=== Instructions to follow ===
Starting at the line that contains "DFT results", quote each line exactly through the last line of the entries, both included.

Collected data:
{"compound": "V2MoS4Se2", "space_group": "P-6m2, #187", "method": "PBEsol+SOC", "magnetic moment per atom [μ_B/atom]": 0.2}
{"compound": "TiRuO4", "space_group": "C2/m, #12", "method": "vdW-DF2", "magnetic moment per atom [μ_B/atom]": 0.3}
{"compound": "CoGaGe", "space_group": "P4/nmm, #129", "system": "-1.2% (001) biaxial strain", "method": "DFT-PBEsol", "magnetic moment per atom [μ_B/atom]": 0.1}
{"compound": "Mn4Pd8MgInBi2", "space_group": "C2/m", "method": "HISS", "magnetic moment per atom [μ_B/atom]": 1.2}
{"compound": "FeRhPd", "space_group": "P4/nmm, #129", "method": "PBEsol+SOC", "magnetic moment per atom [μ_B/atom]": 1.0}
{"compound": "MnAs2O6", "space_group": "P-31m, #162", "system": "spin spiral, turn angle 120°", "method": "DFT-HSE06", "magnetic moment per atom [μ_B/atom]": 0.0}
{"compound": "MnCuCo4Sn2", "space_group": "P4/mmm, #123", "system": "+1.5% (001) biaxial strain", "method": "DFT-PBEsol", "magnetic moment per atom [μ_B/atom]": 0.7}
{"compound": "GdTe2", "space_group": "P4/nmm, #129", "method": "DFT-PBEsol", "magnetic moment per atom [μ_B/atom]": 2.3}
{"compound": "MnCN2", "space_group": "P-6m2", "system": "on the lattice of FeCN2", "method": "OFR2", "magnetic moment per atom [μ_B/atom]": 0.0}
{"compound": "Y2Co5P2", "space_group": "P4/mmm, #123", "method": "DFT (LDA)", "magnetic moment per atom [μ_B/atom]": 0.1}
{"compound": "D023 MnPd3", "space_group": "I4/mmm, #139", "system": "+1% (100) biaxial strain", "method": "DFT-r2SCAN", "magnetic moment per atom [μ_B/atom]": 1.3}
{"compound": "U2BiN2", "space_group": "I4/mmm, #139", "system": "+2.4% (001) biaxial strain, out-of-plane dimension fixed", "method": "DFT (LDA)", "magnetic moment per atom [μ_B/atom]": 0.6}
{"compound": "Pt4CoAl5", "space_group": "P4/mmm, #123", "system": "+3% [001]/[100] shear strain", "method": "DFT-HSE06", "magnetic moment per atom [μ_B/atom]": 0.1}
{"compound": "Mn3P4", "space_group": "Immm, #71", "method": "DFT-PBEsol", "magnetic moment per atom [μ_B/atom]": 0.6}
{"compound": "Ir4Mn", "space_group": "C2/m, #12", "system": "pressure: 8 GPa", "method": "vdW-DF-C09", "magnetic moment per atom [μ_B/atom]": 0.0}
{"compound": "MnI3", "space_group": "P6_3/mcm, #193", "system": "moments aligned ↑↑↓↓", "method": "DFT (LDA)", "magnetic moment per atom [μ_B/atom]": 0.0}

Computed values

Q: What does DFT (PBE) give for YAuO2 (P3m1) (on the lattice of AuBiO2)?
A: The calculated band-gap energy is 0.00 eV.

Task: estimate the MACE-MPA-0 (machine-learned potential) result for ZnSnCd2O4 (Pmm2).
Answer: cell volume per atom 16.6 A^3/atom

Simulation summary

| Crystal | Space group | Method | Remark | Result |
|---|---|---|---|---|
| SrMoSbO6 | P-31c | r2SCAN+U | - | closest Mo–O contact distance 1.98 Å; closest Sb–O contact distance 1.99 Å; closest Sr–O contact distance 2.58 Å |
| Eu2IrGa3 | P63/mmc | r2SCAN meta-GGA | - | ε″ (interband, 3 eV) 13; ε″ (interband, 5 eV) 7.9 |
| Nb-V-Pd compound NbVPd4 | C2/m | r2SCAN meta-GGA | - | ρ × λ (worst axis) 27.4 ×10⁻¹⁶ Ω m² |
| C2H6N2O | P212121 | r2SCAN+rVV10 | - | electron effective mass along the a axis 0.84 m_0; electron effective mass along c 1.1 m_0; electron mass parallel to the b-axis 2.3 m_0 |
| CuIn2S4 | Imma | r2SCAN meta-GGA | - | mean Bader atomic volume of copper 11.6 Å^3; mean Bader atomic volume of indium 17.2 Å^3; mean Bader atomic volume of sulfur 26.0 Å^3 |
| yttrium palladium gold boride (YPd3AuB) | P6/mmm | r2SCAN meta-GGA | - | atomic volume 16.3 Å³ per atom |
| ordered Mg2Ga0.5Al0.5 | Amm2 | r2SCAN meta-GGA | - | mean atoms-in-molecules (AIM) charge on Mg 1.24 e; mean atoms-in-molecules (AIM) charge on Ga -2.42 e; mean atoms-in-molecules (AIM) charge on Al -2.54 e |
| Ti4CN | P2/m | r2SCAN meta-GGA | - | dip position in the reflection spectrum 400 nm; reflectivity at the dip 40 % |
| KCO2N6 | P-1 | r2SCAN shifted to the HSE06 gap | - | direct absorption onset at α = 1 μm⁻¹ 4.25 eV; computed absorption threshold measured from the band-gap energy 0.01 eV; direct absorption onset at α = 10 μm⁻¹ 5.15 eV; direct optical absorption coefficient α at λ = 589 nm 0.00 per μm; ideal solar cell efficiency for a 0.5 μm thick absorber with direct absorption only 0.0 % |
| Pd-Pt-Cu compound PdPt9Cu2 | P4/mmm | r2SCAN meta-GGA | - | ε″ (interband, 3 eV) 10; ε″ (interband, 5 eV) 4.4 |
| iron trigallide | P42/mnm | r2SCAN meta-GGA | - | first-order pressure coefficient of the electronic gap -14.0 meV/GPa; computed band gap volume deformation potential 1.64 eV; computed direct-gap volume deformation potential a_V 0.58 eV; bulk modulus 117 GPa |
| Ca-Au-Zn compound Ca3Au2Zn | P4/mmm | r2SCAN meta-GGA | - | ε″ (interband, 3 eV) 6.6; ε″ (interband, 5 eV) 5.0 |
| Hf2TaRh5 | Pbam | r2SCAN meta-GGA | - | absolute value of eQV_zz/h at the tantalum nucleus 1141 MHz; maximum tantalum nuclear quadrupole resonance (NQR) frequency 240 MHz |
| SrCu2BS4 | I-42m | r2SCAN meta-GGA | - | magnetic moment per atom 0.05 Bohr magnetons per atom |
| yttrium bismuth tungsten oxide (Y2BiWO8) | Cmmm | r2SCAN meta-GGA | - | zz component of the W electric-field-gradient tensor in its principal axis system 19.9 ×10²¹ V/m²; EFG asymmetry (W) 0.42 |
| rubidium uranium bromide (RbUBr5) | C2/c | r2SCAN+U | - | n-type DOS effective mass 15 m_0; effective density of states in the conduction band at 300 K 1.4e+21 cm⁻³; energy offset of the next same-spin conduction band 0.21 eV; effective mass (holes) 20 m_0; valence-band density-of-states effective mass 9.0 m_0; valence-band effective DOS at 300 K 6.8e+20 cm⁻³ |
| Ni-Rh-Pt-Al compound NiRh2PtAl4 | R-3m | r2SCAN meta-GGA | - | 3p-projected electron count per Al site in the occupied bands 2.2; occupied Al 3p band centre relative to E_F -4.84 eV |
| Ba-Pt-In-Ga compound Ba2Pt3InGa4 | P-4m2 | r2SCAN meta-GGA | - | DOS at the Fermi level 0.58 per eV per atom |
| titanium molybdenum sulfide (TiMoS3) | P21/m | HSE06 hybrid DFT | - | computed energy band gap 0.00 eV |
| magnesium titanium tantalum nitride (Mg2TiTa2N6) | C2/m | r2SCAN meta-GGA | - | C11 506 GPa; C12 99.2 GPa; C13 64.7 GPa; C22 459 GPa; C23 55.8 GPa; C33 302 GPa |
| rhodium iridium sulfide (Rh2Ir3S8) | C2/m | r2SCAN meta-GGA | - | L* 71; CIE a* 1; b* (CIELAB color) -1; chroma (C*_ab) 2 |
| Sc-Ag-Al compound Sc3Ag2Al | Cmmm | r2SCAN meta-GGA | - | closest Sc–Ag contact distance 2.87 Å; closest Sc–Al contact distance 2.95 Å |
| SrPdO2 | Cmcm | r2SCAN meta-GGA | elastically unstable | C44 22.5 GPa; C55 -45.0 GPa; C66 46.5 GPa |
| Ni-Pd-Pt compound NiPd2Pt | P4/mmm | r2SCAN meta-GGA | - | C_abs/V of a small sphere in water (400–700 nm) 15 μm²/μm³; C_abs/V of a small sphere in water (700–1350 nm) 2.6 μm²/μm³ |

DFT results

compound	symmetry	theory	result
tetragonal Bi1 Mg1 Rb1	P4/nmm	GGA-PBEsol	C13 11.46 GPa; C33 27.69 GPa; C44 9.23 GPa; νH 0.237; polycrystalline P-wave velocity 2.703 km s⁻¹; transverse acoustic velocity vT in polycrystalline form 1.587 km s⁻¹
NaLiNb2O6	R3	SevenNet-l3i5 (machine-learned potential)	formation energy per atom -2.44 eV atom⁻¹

=== Your response ===
DFT results

compound	symmetry	theory	result
tetragonal Bi1 Mg1 Rb1	P4/nmm	GGA-PBEsol	C13 11.46 GPa; C33 27.69 GPa; C44 9.23 GPa; νH 0.237; polycrystalline P-wave velocity 2.703 km s⁻¹; transverse acoustic velocity vT in polycrystalline form 1.587 km s⁻¹
NaLiNb2O6	R3	SevenNet-l3i5 (machine-learned potential)	formation energy per atom -2.44 eV atom⁻¹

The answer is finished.